# [WHAT IS NEEDED]
From the line containing "Computing times, on" through the last line of the data, return those lines exactly as written and nothing more.
DATA RECORDS section start
Computed properties of Sr2AlInBi4 (P4/mmm)

Sr2AlInBi4 was built from SrInBi2 (P4/mmm; itself a constructed crystal) by making a 1 + 1 superlattice of In and Al (110) planes.

r2SCAN: meta-GGA DFT (our DFT code), gave the structure
PBEsol: plane-wave DFT (our DFT code), relaxed for itself
HISS+SOC: hybrid DFT (our DFT code), relaxed for itself
PET-MAD-S 1.6: machine-learned potential, relaxed for itself

Computing times, on virtual CPUs of a shared AMD EPYC server
Method | k-points | One run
DATA RECORDS section end
# [SOLUTION BELOW]
Computing times, on virtual CPUs of a shared AMD EPYC server
Method | k-points | One run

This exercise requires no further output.